- [Exercise]:
Entries in the following listing are to be copied exactly as they stand.

**** Data records

Estimates, from a fitted model

# ML-estimated volume per atom [Å³]; ML-estimated Debye temperature [K]; ML-estimated Young's modulus [GPa]; ML-estimated heat of formation [eV per atom]
V5CeO14 is 13.7 371 71 -2.59
InAlCa2O5 is 12.9 486 153 -2.96
Au2La4S9 is 23 248 76 -1.72
SeH16B4Br5N2 is 13.4 198 14.1 -0.45
SrVMo2O8 is 14.5 330 71 -2.44
Ag3Sm2CsS5 is 24 226 61 -1.36
S3H3N is 14.9 233 14.3 -0.11
FeKHSO5 is 12.3 381 59 -1.71
Pr2SbO2 [P4/mbm] is 22 252 84 -2.81
Mg2GeB2Te5 is 25 203 47.9 -0.38
PtCs2As2 is 34 132 26.3 -0.61
Na2CuH6Ti2S9 [P21/c] is 17.3 282 33.9 -0.81
Bi2Na is 31 123 26.5 -0.24
PtBr4 [Cmmm] is 28 127 22.5 -0.35
Tl2Bi3K6 is 40 123 18.3 -0.42
Re2CaK5B3H30 is 11.5 299 23.4 -0.28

********

- [The completed task]:
Estimates, from a fitted model

# ML-estimated volume per atom [Å³]; ML-estimated Debye temperature [K]; ML-estimated Young's modulus [GPa]; ML-estimated heat of formation [eV per atom]
V5CeO14 is 13.7 371 71 -2.59
InAlCa2O5 is 12.9 486 153 -2.96
Au2La4S9 is 23 248 76 -1.72
SeH16B4Br5N2 is 13.4 198 14.1 -0.45
SrVMo2O8 is 14.5 330 71 -2.44
Ag3Sm2CsS5 is 24 226 61 -1.36
S3H3N is 14.9 233 14.3 -0.11
FeKHSO5 is 12.3 381 59 -1.71
Pr2SbO2 [P4/mbm] is 22 252 84 -2.81
Mg2GeB2Te5 is 25 203 47.9 -0.38
PtCs2As2 is 34 132 26.3 -0.61
Na2CuH6Ti2S9 [P21/c] is 17.3 282 33.9 -0.81
Bi2Na is 31 123 26.5 -0.24
PtBr4 [Cmmm] is 28 127 22.5 -0.35
Tl2Bi3K6 is 40 123 18.3 -0.42
Re2CaK5B3H30 is 11.5 299 23.4 -0.28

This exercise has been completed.